## What you need to do
Records follow. Copy every line with "from".

## Input records
***
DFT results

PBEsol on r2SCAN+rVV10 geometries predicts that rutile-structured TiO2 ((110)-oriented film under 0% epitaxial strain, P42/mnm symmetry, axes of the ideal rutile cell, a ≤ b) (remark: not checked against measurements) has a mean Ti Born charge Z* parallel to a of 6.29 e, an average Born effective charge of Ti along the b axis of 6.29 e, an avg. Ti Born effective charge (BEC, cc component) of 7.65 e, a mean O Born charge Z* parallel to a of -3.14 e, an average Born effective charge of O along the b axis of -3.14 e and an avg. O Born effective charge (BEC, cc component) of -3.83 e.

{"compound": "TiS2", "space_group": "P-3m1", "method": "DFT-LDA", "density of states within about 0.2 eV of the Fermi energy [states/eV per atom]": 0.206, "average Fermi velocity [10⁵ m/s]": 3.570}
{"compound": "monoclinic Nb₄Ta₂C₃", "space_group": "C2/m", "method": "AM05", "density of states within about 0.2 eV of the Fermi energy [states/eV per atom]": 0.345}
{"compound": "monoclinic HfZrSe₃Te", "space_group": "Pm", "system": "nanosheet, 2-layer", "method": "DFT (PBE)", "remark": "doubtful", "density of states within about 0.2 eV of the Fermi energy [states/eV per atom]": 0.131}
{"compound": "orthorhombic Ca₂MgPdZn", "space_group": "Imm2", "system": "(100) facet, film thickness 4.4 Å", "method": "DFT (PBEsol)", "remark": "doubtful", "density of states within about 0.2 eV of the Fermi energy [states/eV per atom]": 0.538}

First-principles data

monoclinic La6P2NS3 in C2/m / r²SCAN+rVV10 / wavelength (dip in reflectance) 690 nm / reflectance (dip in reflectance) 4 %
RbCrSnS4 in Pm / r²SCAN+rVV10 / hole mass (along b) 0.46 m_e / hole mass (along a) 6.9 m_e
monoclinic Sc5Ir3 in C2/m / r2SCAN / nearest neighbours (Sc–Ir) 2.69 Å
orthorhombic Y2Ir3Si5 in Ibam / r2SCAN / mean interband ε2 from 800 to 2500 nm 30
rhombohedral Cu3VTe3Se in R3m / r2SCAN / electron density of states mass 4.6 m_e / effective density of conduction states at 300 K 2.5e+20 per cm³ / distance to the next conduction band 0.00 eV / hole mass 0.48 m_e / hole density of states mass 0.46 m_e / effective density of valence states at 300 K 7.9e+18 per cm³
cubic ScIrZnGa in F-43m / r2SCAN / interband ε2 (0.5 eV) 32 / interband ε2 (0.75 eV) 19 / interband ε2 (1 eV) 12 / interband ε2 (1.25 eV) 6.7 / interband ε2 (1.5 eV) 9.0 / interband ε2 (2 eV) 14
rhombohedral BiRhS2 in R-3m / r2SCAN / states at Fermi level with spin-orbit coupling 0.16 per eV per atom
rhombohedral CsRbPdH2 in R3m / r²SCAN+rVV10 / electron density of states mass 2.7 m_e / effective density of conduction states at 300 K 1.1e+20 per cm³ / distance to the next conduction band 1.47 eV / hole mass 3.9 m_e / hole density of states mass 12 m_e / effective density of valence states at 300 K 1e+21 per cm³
***
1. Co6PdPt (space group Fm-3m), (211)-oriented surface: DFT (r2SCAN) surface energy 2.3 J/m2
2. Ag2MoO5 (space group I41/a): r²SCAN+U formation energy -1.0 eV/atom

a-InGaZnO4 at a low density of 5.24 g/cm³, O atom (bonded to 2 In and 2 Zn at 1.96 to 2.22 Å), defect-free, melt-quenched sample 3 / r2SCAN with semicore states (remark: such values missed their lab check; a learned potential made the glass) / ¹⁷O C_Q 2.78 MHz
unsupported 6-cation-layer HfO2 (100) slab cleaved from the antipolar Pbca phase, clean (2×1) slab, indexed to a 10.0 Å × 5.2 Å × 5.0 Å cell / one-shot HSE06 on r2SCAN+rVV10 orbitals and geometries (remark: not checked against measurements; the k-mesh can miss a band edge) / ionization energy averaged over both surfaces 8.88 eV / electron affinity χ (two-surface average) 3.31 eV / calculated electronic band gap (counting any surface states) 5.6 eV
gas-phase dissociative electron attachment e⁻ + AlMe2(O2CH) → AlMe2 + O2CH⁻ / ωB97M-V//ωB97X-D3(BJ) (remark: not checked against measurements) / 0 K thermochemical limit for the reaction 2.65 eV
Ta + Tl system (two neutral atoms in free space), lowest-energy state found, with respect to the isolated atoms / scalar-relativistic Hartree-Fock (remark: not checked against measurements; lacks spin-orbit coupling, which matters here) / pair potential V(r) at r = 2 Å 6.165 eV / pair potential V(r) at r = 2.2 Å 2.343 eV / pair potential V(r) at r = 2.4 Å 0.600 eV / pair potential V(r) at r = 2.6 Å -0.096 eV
***
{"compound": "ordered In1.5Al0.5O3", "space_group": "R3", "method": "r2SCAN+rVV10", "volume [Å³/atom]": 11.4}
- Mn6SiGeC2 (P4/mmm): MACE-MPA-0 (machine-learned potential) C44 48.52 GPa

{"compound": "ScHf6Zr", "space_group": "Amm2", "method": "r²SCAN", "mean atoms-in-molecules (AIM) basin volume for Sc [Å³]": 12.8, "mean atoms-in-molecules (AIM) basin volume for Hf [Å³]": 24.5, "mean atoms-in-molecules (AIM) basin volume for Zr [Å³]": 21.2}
***
## Written solution
orthorhombic Y2Ir3Si5 in Ibam / r2SCAN / mean interband ε2 from 800 to 2500 nm 30
unsupported 6-cation-layer HfO2 (100) slab cleaved from the antipolar Pbca phase, clean (2×1) slab, indexed to a 10.0 Å × 5.2 Å × 5.0 Å cell / one-shot HSE06 on r2SCAN+rVV10 orbitals and geometries (remark: not checked against measurements; the k-mesh can miss a band edge) / ionization energy averaged over both surfaces 8.88 eV / electron affinity χ (two-surface average) 3.31 eV / calculated electronic band gap (counting any surface states) 5.6 eV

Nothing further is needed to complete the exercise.